● **Exercise description**
Transcribe, without alteration, only the lines from the one containing "r2SCAN meta-GGA run on LaRuZn2" through the last line of the material, both ends included.

● **Data extracts**
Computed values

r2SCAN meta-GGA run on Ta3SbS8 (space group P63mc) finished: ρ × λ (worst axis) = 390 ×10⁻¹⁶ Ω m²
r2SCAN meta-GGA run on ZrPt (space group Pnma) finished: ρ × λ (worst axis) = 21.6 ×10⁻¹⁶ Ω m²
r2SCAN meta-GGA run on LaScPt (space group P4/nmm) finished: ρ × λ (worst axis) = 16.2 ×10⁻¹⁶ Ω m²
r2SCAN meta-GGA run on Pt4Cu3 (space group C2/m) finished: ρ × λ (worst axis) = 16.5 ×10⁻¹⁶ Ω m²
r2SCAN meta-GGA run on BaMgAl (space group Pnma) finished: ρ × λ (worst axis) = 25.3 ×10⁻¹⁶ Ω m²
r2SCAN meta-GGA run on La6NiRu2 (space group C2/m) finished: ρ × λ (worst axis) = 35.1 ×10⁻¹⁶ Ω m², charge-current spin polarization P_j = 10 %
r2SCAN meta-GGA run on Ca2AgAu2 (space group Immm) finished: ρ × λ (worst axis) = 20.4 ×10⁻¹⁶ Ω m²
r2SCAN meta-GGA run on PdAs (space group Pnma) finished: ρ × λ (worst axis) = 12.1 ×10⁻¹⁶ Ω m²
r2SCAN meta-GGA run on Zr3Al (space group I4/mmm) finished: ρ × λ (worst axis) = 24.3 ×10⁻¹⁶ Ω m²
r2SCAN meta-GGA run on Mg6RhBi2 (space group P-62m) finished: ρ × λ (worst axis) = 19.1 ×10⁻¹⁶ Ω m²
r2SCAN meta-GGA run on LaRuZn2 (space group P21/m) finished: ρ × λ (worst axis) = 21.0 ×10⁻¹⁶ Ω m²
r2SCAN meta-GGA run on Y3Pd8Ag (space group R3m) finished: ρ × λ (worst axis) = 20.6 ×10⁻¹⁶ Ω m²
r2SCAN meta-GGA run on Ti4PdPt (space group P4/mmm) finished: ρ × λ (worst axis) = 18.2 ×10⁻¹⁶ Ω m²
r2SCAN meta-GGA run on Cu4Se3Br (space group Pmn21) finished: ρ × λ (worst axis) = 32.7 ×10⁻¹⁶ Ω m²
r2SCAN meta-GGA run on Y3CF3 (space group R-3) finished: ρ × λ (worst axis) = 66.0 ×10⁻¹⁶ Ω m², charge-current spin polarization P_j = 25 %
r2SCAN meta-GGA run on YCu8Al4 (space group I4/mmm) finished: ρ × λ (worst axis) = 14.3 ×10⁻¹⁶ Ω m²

● **Result**
r2SCAN meta-GGA run on LaRuZn2 (space group P21/m) finished: ρ × λ (worst axis) = 21.0 ×10⁻¹⁶ Ω m²
r2SCAN meta-GGA run on Y3Pd8Ag (space group R3m) finished: ρ × λ (worst axis) = 20.6 ×10⁻¹⁶ Ω m²
r2SCAN meta-GGA run on Ti4PdPt (space group P4/mmm) finished: ρ × λ (worst axis) = 18.2 ×10⁻¹⁶ Ω m²
r2SCAN meta-GGA run on Cu4Se3Br (space group Pmn21) finished: ρ × λ (worst axis) = 32.7 ×10⁻¹⁶ Ω m²
r2SCAN meta-GGA run on Y3CF3 (space group R-3) finished: ρ × λ (worst axis) = 66.0 ×10⁻¹⁶ Ω m², charge-current spin polarization P_j = 25 %
r2SCAN meta-GGA run on YCu8Al4 (space group I4/mmm) finished: ρ × λ (worst axis) = 14.3 ×10⁻¹⁶ Ω m²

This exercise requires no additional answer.